Your task is to write out exactly the lines of the listing below, from the first down to the line that holds "of 1.10 eV.".

##########

Properties predicted by machine learning for possibly hypothetical materials:

With ML-HSE06 with spin–orbit coupling, we obtain for GaAs/Al0.25Ga0.75As0.375P0.625, (001) orientation, at the in-plane lattice constant of InP an estimated Eg(Al0.25Ga0.75As0.375P0.625) of 1.10 eV.

With ML-HSE06 with spin–orbit coupling, we obtain for In0.375Al0.625P0.9375Sb0.0625/Al0.3125Ga0.6875P on GaAs(001) an estimated Eg(Al0.3125Ga0.6875P) of 1.72 eV.

With ML-HSE06 with spin–orbit coupling, we obtain for GaAs0.3125Sb0.6875/In0.5625Ga0.4375As, (001) orientation, at the in-plane lattice constant of GaSb an estimated Eg(In0.5625Ga0.4375As) of 0.276 eV.

With ML-HSE06 with spin–orbit coupling, we obtain for In0.5Al0.0625Ga0.4375As/In0.625Al0.375As, (001) orientation, at the in-plane lattice constant of GaP an estimated Eg(In0.625Al0.375As) of 0.97 eV.

With ML-HSE06 with spin–orbit coupling, we obtain for In0.1875Ga0.8125As0.5625P0.4375/Al0.9375Ga0.0625As0.625P0.375 on GaAs(001) an estimated Eg(Al0.9375Ga0.0625As0.625P0.375) of 1.92 eV.

With ML-HSE06 with spin–orbit coupling, we obtain for In0.375Al0.625P/Zn0.9375Cd0.0625Se, (001) orientation, at the in-plane lattice constant of GaAs an estimated Eg(Zn0.9375Cd0.0625Se) of 2.23 eV.

Calculations on InAs0.5625P0.4375/Al0.875Ga0.125As0.1875Sb0.8125, (001) orientation, at the in-plane lattice constant of InAs with ML-HSE06 with spin–orbit coupling yield an estimated Eg(Al0.875Ga0.125As0.1875Sb0.8125) of 1.42 eV.

With ML-HSE06 with spin–orbit coupling, we obtain for In0.0625Al0.75Ga0.1875As/Al0.4375Ga0.5625As0.25P0.75, (110) orientation, at the in-plane lattice constant of GaAs an estimated Eg(Al0.4375Ga0.5625As0.25P0.75) of 1.92 eV.

Calculations on Al0.375Ga0.625As/In0.125Al0.5625Ga0.3125As0.5P0.5, (001) orientation, at the in-plane lattice constant of AlP with ML-HSE06 with spin–orbit coupling yield an estimated Eg(In0.125Al0.5625Ga0.3125As0.5P0.5) of 1.78 eV.

Calculations on AlAs0.8125Sb0.1875/InP, (001) orientation, at the in-plane lattice constant of GaSb with ML-HSE06 with spin–orbit coupling yield an estimated Eg(InP) of 0.91 eV.

Calculations on In0.3125Al0.1875Ga0.5N/InN, (10−10) orientation, at the in-plane lattice constant of AlN with ML-HSE06 with spin–orbit coupling yield an estimated Eg(InN) of 0.67 eV.

Calculations on In0.6875Al0.3125As0.375Sb0.625/Hg0.3125Zn0.6875S0.5Se0.125Te0.375, (001) orientation, at the in-plane lattice constant of GaSb with ML-HSE06 with spin–orbit coupling yield an estimated Eg(Hg0.3125Zn0.6875S0.5Se0.125Te0.375) of 0.88 eV.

##########

Answer>
Properties predicted by machine learning for possibly hypothetical materials:

With ML-HSE06 with spin–orbit coupling, we obtain for GaAs/Al0.25Ga0.75As0.375P0.625, (001) orientation, at the in-plane lattice constant of InP an estimated Eg(Al0.25Ga0.75As0.375P0.625) of 1.10 eV.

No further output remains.